● Try it:
Once you reach the line containing "Hf 9.445 6.159 20.876" in the data below, restate each line word for word up to and including the one containing "O 5.131 0.427 22.338".

● ● ● ● ● ● ●

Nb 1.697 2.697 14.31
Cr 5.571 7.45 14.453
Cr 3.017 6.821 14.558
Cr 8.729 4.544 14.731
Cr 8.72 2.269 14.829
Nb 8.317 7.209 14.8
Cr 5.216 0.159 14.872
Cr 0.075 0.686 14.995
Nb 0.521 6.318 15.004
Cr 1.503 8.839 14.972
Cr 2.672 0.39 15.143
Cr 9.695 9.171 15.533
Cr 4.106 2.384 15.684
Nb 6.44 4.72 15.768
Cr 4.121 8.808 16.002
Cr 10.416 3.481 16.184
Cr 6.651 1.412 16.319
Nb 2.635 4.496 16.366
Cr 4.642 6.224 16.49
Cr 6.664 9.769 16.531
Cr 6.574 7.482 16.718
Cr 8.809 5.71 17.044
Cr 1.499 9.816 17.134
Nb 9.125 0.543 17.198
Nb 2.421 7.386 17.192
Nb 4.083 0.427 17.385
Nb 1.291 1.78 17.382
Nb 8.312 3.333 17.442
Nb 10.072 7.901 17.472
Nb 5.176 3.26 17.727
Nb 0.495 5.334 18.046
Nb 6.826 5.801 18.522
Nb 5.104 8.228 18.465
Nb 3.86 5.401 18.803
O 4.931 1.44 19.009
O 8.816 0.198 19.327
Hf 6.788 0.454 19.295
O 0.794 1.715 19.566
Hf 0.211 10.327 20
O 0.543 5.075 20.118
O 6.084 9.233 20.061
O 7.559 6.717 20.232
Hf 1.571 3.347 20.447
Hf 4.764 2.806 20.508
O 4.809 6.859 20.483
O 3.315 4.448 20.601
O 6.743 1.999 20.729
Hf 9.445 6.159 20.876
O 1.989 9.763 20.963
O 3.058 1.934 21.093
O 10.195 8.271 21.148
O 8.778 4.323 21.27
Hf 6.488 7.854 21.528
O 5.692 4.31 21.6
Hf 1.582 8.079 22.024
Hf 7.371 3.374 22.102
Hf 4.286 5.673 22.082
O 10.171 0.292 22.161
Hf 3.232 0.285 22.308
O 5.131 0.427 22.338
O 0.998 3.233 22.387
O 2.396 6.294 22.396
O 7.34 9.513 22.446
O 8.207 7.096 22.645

● ● ● ● ● ● ●

● Answer for the task:
Hf 9.445 6.159 20.876
O 1.989 9.763 20.963
O 3.058 1.934 21.093
O 10.195 8.271 21.148
O 8.778 4.323 21.27
Hf 6.488 7.854 21.528
O 5.692 4.31 21.6
Hf 1.582 8.079 22.024
Hf 7.371 3.374 22.102
Hf 4.286 5.673 22.082
O 10.171 0.292 22.161
Hf 3.232 0.285 22.308
O 5.131 0.427 22.338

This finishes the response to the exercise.